§ Exercise details: Filter this material down to the lines that contain the string "dipolar", and return those lines.

*** Opening of Input data ***

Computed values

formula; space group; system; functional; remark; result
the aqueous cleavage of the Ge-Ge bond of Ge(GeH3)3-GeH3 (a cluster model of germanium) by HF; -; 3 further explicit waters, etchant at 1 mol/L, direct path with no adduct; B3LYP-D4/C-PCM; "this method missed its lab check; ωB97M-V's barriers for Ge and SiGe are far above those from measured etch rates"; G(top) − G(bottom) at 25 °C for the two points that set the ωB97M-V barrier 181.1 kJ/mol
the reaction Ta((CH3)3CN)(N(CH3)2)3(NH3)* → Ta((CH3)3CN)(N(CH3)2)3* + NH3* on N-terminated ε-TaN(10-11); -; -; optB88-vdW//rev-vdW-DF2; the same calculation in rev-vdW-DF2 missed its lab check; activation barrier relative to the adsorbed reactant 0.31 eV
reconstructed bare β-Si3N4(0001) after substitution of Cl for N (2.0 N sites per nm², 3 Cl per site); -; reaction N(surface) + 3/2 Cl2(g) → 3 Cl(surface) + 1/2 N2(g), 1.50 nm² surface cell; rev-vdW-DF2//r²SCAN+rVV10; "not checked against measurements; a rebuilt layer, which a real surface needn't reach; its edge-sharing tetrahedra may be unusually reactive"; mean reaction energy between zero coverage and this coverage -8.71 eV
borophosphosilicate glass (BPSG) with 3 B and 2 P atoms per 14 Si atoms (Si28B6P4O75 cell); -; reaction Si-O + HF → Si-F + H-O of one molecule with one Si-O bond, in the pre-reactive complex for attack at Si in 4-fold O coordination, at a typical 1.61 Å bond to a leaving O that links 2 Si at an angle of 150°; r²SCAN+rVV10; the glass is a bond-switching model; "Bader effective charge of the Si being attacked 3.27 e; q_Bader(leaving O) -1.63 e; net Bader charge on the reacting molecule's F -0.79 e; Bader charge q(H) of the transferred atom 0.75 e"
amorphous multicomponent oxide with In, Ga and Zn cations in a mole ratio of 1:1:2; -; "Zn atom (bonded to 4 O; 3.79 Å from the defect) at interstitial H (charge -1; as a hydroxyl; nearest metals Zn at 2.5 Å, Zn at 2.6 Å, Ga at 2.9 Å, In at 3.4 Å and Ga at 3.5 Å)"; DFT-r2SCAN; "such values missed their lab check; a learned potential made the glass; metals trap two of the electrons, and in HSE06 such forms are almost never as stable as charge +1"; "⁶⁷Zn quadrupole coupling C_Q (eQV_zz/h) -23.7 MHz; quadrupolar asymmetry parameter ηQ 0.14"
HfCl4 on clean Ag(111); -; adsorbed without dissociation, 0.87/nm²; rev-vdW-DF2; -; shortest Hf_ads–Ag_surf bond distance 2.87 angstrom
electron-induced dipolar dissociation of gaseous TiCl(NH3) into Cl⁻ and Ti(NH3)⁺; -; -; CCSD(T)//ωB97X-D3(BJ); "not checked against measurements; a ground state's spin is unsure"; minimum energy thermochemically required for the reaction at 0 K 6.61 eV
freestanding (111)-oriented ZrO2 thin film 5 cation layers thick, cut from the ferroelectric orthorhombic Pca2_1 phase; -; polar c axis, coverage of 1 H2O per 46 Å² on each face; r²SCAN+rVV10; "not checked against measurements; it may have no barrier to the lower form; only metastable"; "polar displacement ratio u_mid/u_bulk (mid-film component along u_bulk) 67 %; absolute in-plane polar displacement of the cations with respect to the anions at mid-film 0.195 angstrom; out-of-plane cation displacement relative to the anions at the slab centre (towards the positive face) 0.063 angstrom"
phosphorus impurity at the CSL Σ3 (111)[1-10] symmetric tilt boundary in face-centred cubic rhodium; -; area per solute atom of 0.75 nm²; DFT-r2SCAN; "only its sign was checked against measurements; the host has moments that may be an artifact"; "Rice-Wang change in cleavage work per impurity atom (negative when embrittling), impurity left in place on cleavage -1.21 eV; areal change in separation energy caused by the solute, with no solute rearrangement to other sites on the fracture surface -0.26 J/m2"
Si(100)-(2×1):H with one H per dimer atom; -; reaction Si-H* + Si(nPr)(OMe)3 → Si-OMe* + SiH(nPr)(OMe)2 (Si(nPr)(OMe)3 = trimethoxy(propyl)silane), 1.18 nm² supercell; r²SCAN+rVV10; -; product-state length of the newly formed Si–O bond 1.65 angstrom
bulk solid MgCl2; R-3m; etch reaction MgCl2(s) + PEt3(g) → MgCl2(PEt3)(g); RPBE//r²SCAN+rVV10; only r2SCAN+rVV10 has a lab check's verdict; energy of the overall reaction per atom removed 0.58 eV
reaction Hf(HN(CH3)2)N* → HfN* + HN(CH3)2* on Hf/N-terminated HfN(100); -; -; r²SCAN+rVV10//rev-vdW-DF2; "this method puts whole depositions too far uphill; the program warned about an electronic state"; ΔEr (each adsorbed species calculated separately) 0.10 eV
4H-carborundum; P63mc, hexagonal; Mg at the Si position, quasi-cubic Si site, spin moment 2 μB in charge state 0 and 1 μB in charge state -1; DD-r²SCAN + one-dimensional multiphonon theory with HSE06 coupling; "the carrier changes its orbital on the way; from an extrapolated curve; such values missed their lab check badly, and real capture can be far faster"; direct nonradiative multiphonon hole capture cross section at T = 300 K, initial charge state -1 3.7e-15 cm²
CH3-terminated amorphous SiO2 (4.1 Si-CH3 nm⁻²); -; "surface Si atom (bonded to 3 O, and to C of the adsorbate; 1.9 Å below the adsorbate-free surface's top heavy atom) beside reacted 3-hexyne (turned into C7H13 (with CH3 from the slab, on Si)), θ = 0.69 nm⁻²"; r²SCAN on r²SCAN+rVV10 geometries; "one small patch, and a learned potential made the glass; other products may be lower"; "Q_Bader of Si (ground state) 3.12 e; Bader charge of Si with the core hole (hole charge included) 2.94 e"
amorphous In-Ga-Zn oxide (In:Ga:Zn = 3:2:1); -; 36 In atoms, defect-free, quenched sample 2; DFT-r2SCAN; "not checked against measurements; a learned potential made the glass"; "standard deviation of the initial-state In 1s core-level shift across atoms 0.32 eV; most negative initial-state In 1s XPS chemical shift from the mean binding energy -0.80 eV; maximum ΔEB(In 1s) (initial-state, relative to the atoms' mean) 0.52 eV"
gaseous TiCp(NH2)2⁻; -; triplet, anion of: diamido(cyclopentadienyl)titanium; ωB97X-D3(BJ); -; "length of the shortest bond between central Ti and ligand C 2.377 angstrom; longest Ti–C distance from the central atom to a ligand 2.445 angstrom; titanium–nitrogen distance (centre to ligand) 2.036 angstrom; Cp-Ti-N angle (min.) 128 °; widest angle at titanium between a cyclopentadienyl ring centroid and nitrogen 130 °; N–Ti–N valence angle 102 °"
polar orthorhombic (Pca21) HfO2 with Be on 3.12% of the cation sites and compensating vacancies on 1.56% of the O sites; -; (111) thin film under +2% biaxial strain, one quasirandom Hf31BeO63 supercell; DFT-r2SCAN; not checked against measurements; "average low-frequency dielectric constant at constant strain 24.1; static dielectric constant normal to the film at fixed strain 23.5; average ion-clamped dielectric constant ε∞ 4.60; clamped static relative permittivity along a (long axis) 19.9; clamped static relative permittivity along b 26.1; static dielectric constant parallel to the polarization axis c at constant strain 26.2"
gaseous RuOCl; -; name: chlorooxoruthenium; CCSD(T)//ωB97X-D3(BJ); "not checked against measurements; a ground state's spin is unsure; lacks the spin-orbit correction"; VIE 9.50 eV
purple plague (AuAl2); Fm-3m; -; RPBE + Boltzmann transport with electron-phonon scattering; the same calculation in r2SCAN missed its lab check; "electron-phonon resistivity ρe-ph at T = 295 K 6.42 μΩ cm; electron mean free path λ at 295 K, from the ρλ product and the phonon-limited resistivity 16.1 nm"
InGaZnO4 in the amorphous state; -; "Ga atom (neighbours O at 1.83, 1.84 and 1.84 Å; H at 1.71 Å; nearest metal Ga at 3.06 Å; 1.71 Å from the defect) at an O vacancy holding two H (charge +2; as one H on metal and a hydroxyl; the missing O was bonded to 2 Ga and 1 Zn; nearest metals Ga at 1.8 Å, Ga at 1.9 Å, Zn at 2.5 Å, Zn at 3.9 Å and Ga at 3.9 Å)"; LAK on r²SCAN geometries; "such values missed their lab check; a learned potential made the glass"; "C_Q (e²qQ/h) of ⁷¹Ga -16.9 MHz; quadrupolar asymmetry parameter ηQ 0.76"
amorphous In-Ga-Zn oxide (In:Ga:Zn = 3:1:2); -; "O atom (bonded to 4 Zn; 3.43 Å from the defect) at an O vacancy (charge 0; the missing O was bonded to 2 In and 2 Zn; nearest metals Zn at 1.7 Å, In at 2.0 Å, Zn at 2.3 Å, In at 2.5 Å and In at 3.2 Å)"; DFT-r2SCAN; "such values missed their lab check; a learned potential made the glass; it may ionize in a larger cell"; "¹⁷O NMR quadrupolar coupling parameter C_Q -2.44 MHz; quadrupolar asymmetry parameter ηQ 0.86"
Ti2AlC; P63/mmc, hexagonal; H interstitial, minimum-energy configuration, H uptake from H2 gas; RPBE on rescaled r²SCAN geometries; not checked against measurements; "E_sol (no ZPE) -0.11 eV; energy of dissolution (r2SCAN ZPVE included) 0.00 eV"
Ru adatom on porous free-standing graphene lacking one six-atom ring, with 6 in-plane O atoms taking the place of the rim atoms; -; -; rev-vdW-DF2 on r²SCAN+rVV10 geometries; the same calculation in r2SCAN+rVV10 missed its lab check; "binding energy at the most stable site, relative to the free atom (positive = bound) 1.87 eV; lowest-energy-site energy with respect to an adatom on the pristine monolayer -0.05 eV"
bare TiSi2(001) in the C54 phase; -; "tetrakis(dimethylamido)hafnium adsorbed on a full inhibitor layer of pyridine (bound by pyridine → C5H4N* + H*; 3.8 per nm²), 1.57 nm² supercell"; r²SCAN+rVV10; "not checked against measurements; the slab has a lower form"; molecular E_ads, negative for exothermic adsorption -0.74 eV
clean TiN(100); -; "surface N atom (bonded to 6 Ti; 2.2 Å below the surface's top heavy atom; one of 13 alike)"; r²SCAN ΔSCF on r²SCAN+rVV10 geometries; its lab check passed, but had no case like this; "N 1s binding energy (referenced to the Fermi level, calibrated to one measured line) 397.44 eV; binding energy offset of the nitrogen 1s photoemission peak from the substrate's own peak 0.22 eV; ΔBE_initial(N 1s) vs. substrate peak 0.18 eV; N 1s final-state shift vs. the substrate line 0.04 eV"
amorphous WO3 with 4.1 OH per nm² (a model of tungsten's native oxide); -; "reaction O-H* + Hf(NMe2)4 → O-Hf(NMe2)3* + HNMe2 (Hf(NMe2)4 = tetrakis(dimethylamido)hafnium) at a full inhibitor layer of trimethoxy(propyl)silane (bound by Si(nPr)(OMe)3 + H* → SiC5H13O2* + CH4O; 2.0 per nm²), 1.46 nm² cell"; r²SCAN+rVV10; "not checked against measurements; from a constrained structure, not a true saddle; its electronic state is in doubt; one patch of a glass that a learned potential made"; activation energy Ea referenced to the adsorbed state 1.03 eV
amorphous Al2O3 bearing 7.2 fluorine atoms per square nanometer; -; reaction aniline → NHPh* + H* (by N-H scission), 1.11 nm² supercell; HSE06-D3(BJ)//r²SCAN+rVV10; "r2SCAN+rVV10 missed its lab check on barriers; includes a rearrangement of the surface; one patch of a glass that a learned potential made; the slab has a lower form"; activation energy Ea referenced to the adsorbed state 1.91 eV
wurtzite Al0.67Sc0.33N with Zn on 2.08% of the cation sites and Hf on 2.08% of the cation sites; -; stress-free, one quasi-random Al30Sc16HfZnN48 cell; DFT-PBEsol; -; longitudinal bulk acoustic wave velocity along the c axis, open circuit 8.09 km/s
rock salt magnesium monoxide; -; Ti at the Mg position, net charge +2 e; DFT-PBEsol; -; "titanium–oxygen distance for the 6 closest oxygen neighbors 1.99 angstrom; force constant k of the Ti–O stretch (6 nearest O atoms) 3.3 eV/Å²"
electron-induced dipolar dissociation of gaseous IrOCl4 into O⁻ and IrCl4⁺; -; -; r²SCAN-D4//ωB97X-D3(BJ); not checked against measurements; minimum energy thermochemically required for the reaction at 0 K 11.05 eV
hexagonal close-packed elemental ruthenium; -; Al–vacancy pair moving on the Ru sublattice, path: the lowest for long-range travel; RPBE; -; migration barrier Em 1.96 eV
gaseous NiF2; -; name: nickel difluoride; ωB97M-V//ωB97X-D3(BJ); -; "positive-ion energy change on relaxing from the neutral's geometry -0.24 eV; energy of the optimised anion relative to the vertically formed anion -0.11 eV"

*** Close of Input data ***

§ Solution:
electron-induced dipolar dissociation of gaseous TiCl(NH3) into Cl⁻ and Ti(NH3)⁺; -; -; CCSD(T)//ωB97X-D3(BJ); "not checked against measurements; a ground state's spin is unsure"; minimum energy thermochemically required for the reaction at 0 K 6.61 eV
electron-induced dipolar dissociation of gaseous IrOCl4 into O⁻ and IrCl4⁺; -; -; r²SCAN-D4//ωB97X-D3(BJ); not checked against measurements; minimum energy thermochemically required for the reaction at 0 K 11.05 eV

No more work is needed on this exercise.